## What is being asked
For every entry, output the exact wording.

----- Exercise input

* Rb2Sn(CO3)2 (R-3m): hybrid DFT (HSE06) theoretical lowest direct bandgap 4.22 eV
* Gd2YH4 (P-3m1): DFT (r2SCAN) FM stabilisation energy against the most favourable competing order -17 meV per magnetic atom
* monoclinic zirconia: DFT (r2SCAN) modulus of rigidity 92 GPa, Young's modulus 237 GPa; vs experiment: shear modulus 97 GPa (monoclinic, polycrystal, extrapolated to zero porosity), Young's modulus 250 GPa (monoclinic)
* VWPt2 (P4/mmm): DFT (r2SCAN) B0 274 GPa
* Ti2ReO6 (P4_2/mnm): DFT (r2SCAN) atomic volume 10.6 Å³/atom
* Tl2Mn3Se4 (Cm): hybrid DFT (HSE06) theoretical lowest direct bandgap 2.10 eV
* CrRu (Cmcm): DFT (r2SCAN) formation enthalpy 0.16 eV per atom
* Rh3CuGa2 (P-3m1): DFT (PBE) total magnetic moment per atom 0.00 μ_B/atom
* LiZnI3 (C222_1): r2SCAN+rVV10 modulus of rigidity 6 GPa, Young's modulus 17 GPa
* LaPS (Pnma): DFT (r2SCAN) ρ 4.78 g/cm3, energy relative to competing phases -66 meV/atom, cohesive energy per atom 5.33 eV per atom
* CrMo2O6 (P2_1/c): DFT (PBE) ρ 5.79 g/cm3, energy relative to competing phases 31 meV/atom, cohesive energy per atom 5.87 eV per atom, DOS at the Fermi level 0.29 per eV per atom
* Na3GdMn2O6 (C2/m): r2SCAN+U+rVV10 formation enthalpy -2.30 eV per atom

----------

## Finished exercise
* Rb2Sn(CO3)2 (R-3m): hybrid DFT (HSE06) theoretical lowest direct bandgap 4.22 eV
* Gd2YH4 (P-3m1): DFT (r2SCAN) FM stabilisation energy against the most favourable competing order -17 meV per magnetic atom
* monoclinic zirconia: DFT (r2SCAN) modulus of rigidity 92 GPa, Young's modulus 237 GPa; vs experiment: shear modulus 97 GPa (monoclinic, polycrystal, extrapolated to zero porosity), Young's modulus 250 GPa (monoclinic)
* VWPt2 (P4/mmm): DFT (r2SCAN) B0 274 GPa
* Ti2ReO6 (P4_2/mnm): DFT (r2SCAN) atomic volume 10.6 Å³/atom
* Tl2Mn3Se4 (Cm): hybrid DFT (HSE06) theoretical lowest direct bandgap 2.10 eV
* CrRu (Cmcm): DFT (r2SCAN) formation enthalpy 0.16 eV per atom
* Rh3CuGa2 (P-3m1): DFT (PBE) total magnetic moment per atom 0.00 μ_B/atom
* LiZnI3 (C222_1): r2SCAN+rVV10 modulus of rigidity 6 GPa, Young's modulus 17 GPa
* LaPS (Pnma): DFT (r2SCAN) ρ 4.78 g/cm3, energy relative to competing phases -66 meV/atom, cohesive energy per atom 5.33 eV per atom
* CrMo2O6 (P2_1/c): DFT (PBE) ρ 5.79 g/cm3, energy relative to competing phases 31 meV/atom, cohesive energy per atom 5.87 eV per atom, DOS at the Fermi level 0.29 per eV per atom
* Na3GdMn2O6 (C2/m): r2SCAN+U+rVV10 formation enthalpy -2.30 eV per atom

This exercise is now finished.